Your task is to copy each line of the material that holds the word "space".

RECORDED INFORMATION ->
----

At the ML-r2SCAN level, Sr₂CaMgO₄ (space group Immm, #71) (at T = 300 K) shows a monoisotopic lattice thermal conductivity of 4 W m-1 K-1. According to ML-r2SCAN, Bi₂Sn₂S₅ (space group P-3m1, #164) has an electron band mass of 0.3 m0.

Estimates from a network trained on simulations (not simulated directly)

[ML-HSE06] Sc6GeSe3S2 (space group C2/m): estimated electronic band gap = 0.00 eV
[ML-r2SCAN+rVV10] Mo(110) on TiB(101) (FeB type) (remark: this method failed a lab check): ideal work of separation = 4.74 J/m²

----

TASK OUTPUT ->
At the ML-r2SCAN level, Sr₂CaMgO₄ (space group Immm, #71) (at T = 300 K) shows a monoisotopic lattice thermal conductivity of 4 W m-1 K-1. According to ML-r2SCAN, Bi₂Sn₂S₅ (space group P-3m1, #164) has an electron band mass of 0.3 m0.
[ML-HSE06] Sc6GeSe3S2 (space group C2/m): estimated electronic band gap = 0.00 eV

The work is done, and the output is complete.